§ Required work
Go through the records below and return each line that has "have" in it.

BEGIN Extracted information

V3Zn18Fe2Co [P4/mmm] by ML-r²SCAN -> plasma frequency 2.52 eV
La5HfRu6 [Immm] by ML-r²SCAN -> plasma frequency 4.66 eV
NiZnSn [F-43m] by ML-r²SCAN -> plasma frequency 7.95 eV
FeCo2Be2Si [F-43m] by ML-r²SCAN -> plasma frequency 4.11 eV
Hf2Pt2Zn [P-4] by ML-r²SCAN -> plasma frequency 3.10 eV
SrRhCuSe2 [I-4m2] by ML-r²SCAN -> plasma frequency 2.87 eV
As2RuAl [Fm-3m] by ML-r²SCAN -> plasma frequency 5.59 eV
Sr4Tb4CuGeAu [C2/m] by ML-r²SCAN -> plasma frequency 1.71 eV
La2ScNi3Ge5 [P-1] by ML-r²SCAN -> plasma frequency 2.95 eV
Ca5In3PdPt2 [Pn-3m] by ML-r²SCAN -> plasma frequency 3.60 eV
AuZn2Al [I4/mmm] by ML-r²SCAN -> plasma frequency 8.14 eV
ThMnC2 [Amm2] by ML-r²SCAN -> plasma frequency 2.46 eV
La3Ga2Sn3 [C2/m] by ML-r²SCAN -> plasma frequency 2.59 eV
La2Zn7NiPt4Au3 [C2/m] by ML-r²SCAN -> plasma frequency 4.11 eV
Zr5Sn2P2 [Cmce] by ML-r²SCAN -> plasma frequency 2.05 eV
Na4HfTe8 [R-3m] by ML-r2SCAN+rVV10 -> plasma frequency 2.25 eV
HfIn6Zn [P4/mmm] by ML-r²SCAN -> plasma frequency 5.43 eV
CaYRh2In4 [Amm2] by ML-r²SCAN -> plasma frequency 4.15 eV
BaCu2Al3 [P6/mmm] by ML-r²SCAN -> plasma frequency 5.13 eV
BaSrLa5Hf5Co12 [Cmmm] by ML-r²SCAN -> plasma frequency 2.50 eV
Ca3GaTi3Si2 [Ibca] by ML-r²SCAN -> plasma frequency 1.51 eV
Ni3SnGe2 [P6/mmm] by ML-r²SCAN -> plasma frequency 5.42 eV
La7ScZn13In7 [I4/mmm] by ML-r²SCAN -> plasma frequency 2.71 eV
IrCu5Al6 [Cmmm] by ML-r²SCAN -> plasma frequency 5.01 eV
NiPd5Cu4 [P4/mmm] by ML-r²SCAN -> plasma frequency 5.33 eV
Ta2Au [I4/mmm] by ML-r²SCAN -> plasma frequency 5.33 eV
NiPd2Cu2Au [P4/mmm] by ML-r²SCAN -> plasma energy in r2SCAN 5.32 eV
Eu2Cu6P5 [I4/mmm] by ML-r²SCAN -> plasma frequency 2.80 eV
Sc4WIr3 [I4/mmm] by ML-r²SCAN -> plasma frequency 4.73 eV
La2GdVSi3Ir4 [I-4m2] by ML-r²SCAN -> plasma frequency 2.64 eV
U3FeCo21Ni6Pt6 [P-3m1] by ML-r²SCAN -> plasma frequency 2.84 eV
ZnNi10Au [Pm-3m] by ML-r²SCAN -> plasma frequency 5.57 eV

amorphous Sb48Al35Ti17 oxide / ML-r²SCAN (remark: a learned potential made the glass) / estimated gap with tail states 2.86 eV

Estimates from a network trained on simulations for known or invented materials.

a-YO0.91N0.39 on top of InGaAs2 was studied in ML-r²SCAN with hybrid band edges (remark: a learned potential made the glass; this method failed a lab check), where its ΔEc (Y1O0.91N0.39 minus InGaAs2) equals 1.84 eV.

Within ML-r²SCAN, BSi2O4(OH)·H2O (space group No. 43) is found to have a static dielectric constant ε0 of 4.41.

Within ML-r²SCAN with HSE06 band edges, Ti3AlC2 on 3C-SiC(110) (remark: this method failed a lab check) is found to have a φBn of 0.48 eV.

β-Al0.5In0.25Ga1.25O3/β-AlIn0.5Sc0.5O3, pseudomorphic on β-Al1.5In0.25Ga0.25O3(−201) was studied in an ML model of a dielectric-dependent hybrid+SOC (remark: this method failed a lab check), where its VBM of β-Al0.5In0.25Ga1.25O3 relative to β-AlIn0.5Sc0.5O3 equals 0.03 eV.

Approximate values from a learned model for possibly hypothetical materials:

We ran ML-r2SCAN+rVV10 on tetragonal Ac2NPoF in I-4m2, tetragonal and found that its estimated band gap is 1.45 eV.

When monoclinic Nb2GeTe4 in P21/c, monoclinic is calculated with ML-r2SCAN+rVV10, the estimated band gap is 0.00 eV.

We ran ML-r2SCAN+rVV10 on Sr2IrBi2 in C2/m and found that its estimated band gap is 0.00 eV.

When orthorhombic NbRbSe2 in Pnma, orthorhombic is calculated with ML-r2SCAN+rVV10, the estimated band gap is 0.15 eV.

Properties predicted by machine learning for known or invented materials:

With ML-r2SCAN+rVV10, we obtain for 56SiO₂-34TiO₂-10HfO₂ glass (mol%) (remark: a learned potential made the glass) a formation energy of -3.1 eV/atom.
Calculations on 36.6TiO₂–17Sc₂O₃–32.7ZrO₂–13.7Ta₂O₅ glass (mol%) with ML-r2SCAN+rVV10 (remark: a learned potential made the glass) yield a formation energy of -3.5 eV/atom.
Calculations on amorphous Si58Al42 oxynitride with 32% N with ML-r2SCAN+rVV10 (remark: a learned potential made the glass) yield a formation energy of -2.4 eV/atom.
With ML-r2SCAN+rVV10, we obtain for 63Ga₂O₃-37Lu₂O₃ glass (mol%) (remark: a learned potential made the glass) a formation energy of -2.6 eV/atom.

Surrogate-model predictions for real and hypothetical materials.

Pd2Ta5Ti2N6 (space group R3m) / ML-r²SCAN+rVV10 / states at Fermi level 0.322 per eV per atom
SnSb2Te4 (space group R-3m) / ML-r²SCAN+rVV10 and r²SCAN / mean longitudinal polar phonon 14.9 meV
Estimates, from a fitted model

# ML-estimated bandgap [electron-volts]
Sn$_{0.91}$Ge$_{0.09}$S is 1.17
LiMgP$_{0.9}$V$_{0.1}$O$_4$ (No. 62) is 4.45
Sr0.6Eu0.001ICl1.399 is 2.50
Dy(InSe2)3 is 1.08
Na$_2$InSi$_4$HO$_{11}$ is 5.35
Ho2GeSe5 is 1.36
N$_{1.9}$O$_{0.1}$ is 6.36
Cd$_{0.76}$Be$_{0.24}$Te is 1.99
Sr0.9Ba0.1SiP2O8 is 7.90
W$_{0.92}$Ru$_{0.08}$Se$_2$ is 1.41
Tb2CdO4 is 3.63
Si0.9215Sn0.0285Se is 1.57
MgO$_{1.6}$V$_{0.4}$S$_2$N$_2$ (No. 12) is 2.44
C$_{0.8}$N$_{0.2}$ is 3.22
Cs$_2$AgBi$_{0.4}$Sb$_{0.6}$Br$_6$ is 2.14
Mg$_{0.96}$Hg$_{0.04}$S is 4.66
Ag$_2$SrGeO$_4$ is 2.13
Zn$_{0.6}$Cd$_{2.4}$As$_2$ is 0.34
KNb$_3$(RuO$_6$)$_2$ is 1.64
Cd$_{0.99}$Bi$_{0.01}$O is 2.47
Cu$_{1.92}$O$_{0.96}$N$_{0.036}$P$_{0.084}$ (No. 224) is 2.49
AlO$_2$NCl$_4$ is 3.80
K$_3$ZrAg$_7$P$_2$S$_{12}$ is 2.51
Mo0.6W0.4S1.44Se0.56 is 1.84
Ca2Sc2O5 is 5.52
Sr$_2$AlTaS$_6$ is 1.95
Co0.8Bi3B0.2TeO9 is 2.10
In$_3$W(ClO$_2$)$_3$ is 3.50
Na2SnAs2 is 1.05
RbAg$_2$BiO$_3$ is 2.31
Mg$_3$Sb$_{1.53}$Bi$_{0.47}$ is 0.38
SrScTe$_3$Cu is 1.02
Fe3CoPd2 (space group #65) by ML-DFT (r2SCAN) => elastic constant (C44) 94.5 GPa
Cs3ReO4 (space group #121) by ML-r2SCAN shifted to the HSE06 gap => refractive index at long wavelengths 1.84
Sc4AgN3 (space group #62) by ML-DFT (r2SCAN) => interband ε2 (0.5 eV) 33.9
AgFeNb2O7 (space group #2) by ML-r2SCAN+U => elastic constant (C33) 200 GPa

Predictions of a model fitted to DFT for real and hypothetical materials (not calculations).

[an ML model of a learned potential] amorphous Ta47Mg37Si16 oxynitride with 40% N: mass density ρm = 5.91 g/cm3
[an ML model of a learned potential] melt-quenched amorphous yttrium silicon scandium oxynitride (Si/(Y+Si+Sc) = 0.41, Sc/(Y+Si+Sc) = 0.12, N/(N+O) = 0.4): mass density ρm = 4.21 g/cm3
[an ML model of a learned potential] amorphous Si76Sr24 oxide: mass density ρm = 2.80 g/cm3
[an ML model of a learned potential] melt-quenched amorphous Ge₀.₂₂Si₀.₂₁Te₀.₃₂Se₀.₂₅: mass density ρm = 4.24 g/cm3
[an ML model of a learned potential] melt-quenched amorphous lanthanum silicon oxynitride (Si/(La+Si) = 0.49, N/(N+O) = 0.06): mass density ρm = 4.68 g/cm3
[an ML model of a learned potential] melt-quenched amorphous Mg₀.₃₉Al₀.₃₄Si₀.₂₃Ti₀.₀₄O₁.₄₄: mass density ρm = 2.77 g/cm3
[an ML model of a learned potential] melt-quenched amorphous Si₀.₄₁Ta₀.₃₁Al₀.₂₈O₂.₀₁₅: mass density ρm = 3.90 g/cm3
[an ML model of a learned potential] melt-quenched amorphous Al₀.₄Y₀.₃₉La₀.₁₁Si₀.₁O₁.₅₅: mass density ρm = 4.28 g/cm3
[an ML model of a learned potential] amorphous Sb20Ge5Se48Te27: mass density ρm = 5.16 g/cm3
[an ML model of a learned potential] melt-quenched amorphous Si₀.₇₅Y₀.₂₁Ti₀.₀₄O₁.₈₉₅: mass density ρm = 2.79 g/cm3
[an ML model of a learned potential] melt-quenched amorphous silicon aluminum oxynitride (Al/(Si+Al) = 0.48, N/(N+O) = 0.23): mass density ρm = 2.71 g/cm3
[an ML model of a learned potential] melt-quenched amorphous Si₀.₄Sr₀.₃₆Al₀.₂₄O₁.₅₂: mass density ρm = 3.30 g/cm3
[an ML model of a learned potential] melt-quenched amorphous Ge₀.₁₈Si₀.₂₄S₀.₅₈: mass density ρm = 2.19 g/cm3
[an ML model of a learned potential] amorphous Ge59Al38Ti3 oxynitride with 10% N: mass density ρm = 3.44 g/cm3
[an ML model of a learned potential] amorphous Si73Y16Ti6Mg5 oxide: mass density ρm = 2.72 g/cm3
[an ML model of a learned potential] melt-quenched amorphous La₀.₄₄Al₀.₄Mg₀.₁₆O₁.₄₂: mass density ρm = 4.68 g/cm3
[an ML model of a learned potential] amorphous Ge19Si37As8S32Se4: mass density ρm = 3.00 g/cm3
[an ML model of a learned potential] melt-quenched amorphous Ga₀.₃₅Ge₀.₃₈As₀.₂₇: mass density ρm = 4.87 g/cm3
[an ML model of a learned potential] amorphous As52S41Ge7: mass density ρm = 3.43 g/cm3
[an ML model of a learned potential] melt-quenched amorphous Ge₀.₀₇Te₀.₇₇S₀.₁₆: mass density ρm = 5.27 g/cm3
[an ML model of a learned potential] melt-quenched amorphous As₀.₀₉Sb₀.₂₆Te₀.₆Se₀.₀₅: mass density ρm = 5.89 g/cm3
[an ML model of a learned potential] melt-quenched amorphous silicon strontium titanium oxynitride (Sr/(Si+Sr+Ti) = 0.15, Ti/(Si+Sr+Ti) = 0.09, N/(N+O) = 0.32): mass density ρm = 2.97 g/cm3
[an ML model of a learned potential] melt-quenched amorphous silicon tantalum aluminum oxynitride (Ta/(Si+Ta+Al) = 0.08, Al/(Si+Ta+Al) = 0.06, N/(N+O) = 0.14): mass density ρm = 2.81 g/cm3
[an ML model of a learned potential] melt-quenched amorphous Ga₀.₂₁Ge₀.₂₃Te₀.₅₆: mass density ρm = 5.22 g/cm3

| compound | space group | theory | bulk modulus B0 [GPa] |
|---|---|---|---|
| YPt2Al3 | Imm2 | ML-r²SCAN | 134 |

Q: What does ML-r2SCAN with HSE06 band edges give for Pt_{Cu} in monoclinic CuPaSTe (#14) (at the chemical potential limit most favorable to the defect) (remark: further charges may be stable)?
A: The formation energy (EF = Eg/2) is 1.21 eV.

Task: estimate the ML-r2SCAN+rVV10 result for a-Sn-Ga-In-Zn-O (cation ratio Sn:Ga:In:Zn = 64:18:11:7) (remark: a learned potential made the glass).
Answer: elastic modulus (E) 126 GPa

Q: What does ML-r2SCAN+rVV10 with HSE06 band edges give for PtSe2 monolayer in contact with VN(100) (remark: this method failed a lab check)?
A: The Schottky barrier height for electrons is 0.52 eV.

Q: What does ML-DFT (r2SCAN) give for orthorhombic LiNbO4Rb2 (#36)?
A: The E_f is -2.44 eV atom⁻¹.

Q: What does ML-DFT (r2SCAN) give for Mg3BeS4 (R3m)?
A: The εs is 7.0.

Task: estimate the ML-GW (G0W0 from r2SCAN) result for tetragonal lanthanum phosphate (LaPO4) (#141).
Answer: estimated bandgap energy 8.73 eV

Task: estimate the ML-r2SCAN+rVV10 result for Ru(0001) on a VSi-terminated V3Si(001) (A15 structure) substrate (remark: this method failed a lab check).
Answer: work of interfacial separation per unit area 5.15 J/m2

Task: estimate the ML-r2SCAN with HSE06 band edges result for a thulium atom occupying a tin lattice site in ZnSnO3 (R3c, no. 161) (remark: further charges may be stable; 4f levels left out).
Answer: charge-state transition level (0/−) referenced to the VBM 0.82 eV

Q: What does ML-DFT (r2SCAN) give for a Nb3W gate on amorphous Al2O3 (remark: a learned potential made the glass; this method failed a lab check)?
A: The gate electrode EWF is 3.88 eV.

Q: What does ML-DFT (r2SCAN) give for crystalline HfWC2 on amorphous ZrO2 (remark: a learned potential made the glass; this method failed a lab check)?
A: The gate electrode EWF is 3.90 eV.

Q: What does ML-r2SCAN+rVV10 with HSE06 band edges give for a Cu3Au(110) contact to CaF2(111) (remark: this method failed a lab check)?
A: The Schottky barrier height for electrons is 3.34 eV.

Task: estimate the ML-hybrid DFT (HSE06) result for triclinic ClLuMoO4 (#2).
Answer: estimated bandgap energy 3.94 eV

The (012) surface of LaLuWB6 (Pbam) was studied in ML-DFT (r2SCAN), where its work function φ equals 3.4 eV.

Within ML-DFT (r2SCAN), the (201) surface of ZrTiNi (Pnma) is found to have a work function φ of 3.7 eV.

END Extracted information

§ Task answer
Within ML-r²SCAN, BSi2O4(OH)·H2O (space group No. 43) is found to have a static dielectric constant ε0 of 4.41.
Within ML-r²SCAN with HSE06 band edges, Ti3AlC2 on 3C-SiC(110) (remark: this method failed a lab check) is found to have a φBn of 0.48 eV.
Within ML-DFT (r2SCAN), the (201) surface of ZrTiNi (Pnma) is found to have a work function φ of 3.7 eV.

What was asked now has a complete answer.